[Activity] For the listing below, output exactly the lines from the line with "energy 0.00 eV" up to and including the line with "energy per unit", and no other lines.

[Material to process]
Calculated properties

formula	space group	system	functional	result
NbRu5Al4 (110) surface	P4/mmm	6.4 Å film	HSEsol+SOC	computed bandgap energy 0.00 eV
HfWZn4	F-43m	neutral W-on-Hf antisite, 24-atom cell	AM05	N(E) within ~0.4 eV of E_F 0.452 states/eV per atom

{"formula": "BaPd2As2", "sg": "P4/mmm", "case": "(103) surface", "xc": "DFT-r2SCAN", "surface energy per unit area [J m⁻²]": 0.75}
{"formula": "Lu2UO6", "sg": "P2/c", "case": "(21-1) surface", "xc": "DFT-r2SCAN", "ionization potential (IP) [eV]": 6.43}
{"formula": "SrZrSe3", "sg": "Pnma", "xc": "r2SCAN+rVV10", "volume [Å³/atom]": 25.8}
{"formula": "Co8AlO4(PO4)3F4", "sg": "P1", "xc": "r2SCAN+U", "net magnetization [μB/atom]": 0.00}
{"compound": "[MnF3(H2O)3]⁻(aq)", "system": "distorted octahedral, sextet", "method": "ωB97M-V/SMD//B3LYP-D4 with no outer waters", "Wiberg index for the manganese–fluorine bond": 0.23, "Mn–O(water) Wiberg bond order": 0.10}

[Reply]
NbRu5Al4 (110) surface	P4/mmm	6.4 Å film	HSEsol+SOC	computed bandgap energy 0.00 eV
HfWZn4	F-43m	neutral W-on-Hf antisite, 24-atom cell	AM05	N(E) within ~0.4 eV of E_F 0.452 states/eV per atom

{"formula": "BaPd2As2", "sg": "P4/mmm", "case": "(103) surface", "xc": "DFT-r2SCAN", "surface energy per unit area [J m⁻²]": 0.75}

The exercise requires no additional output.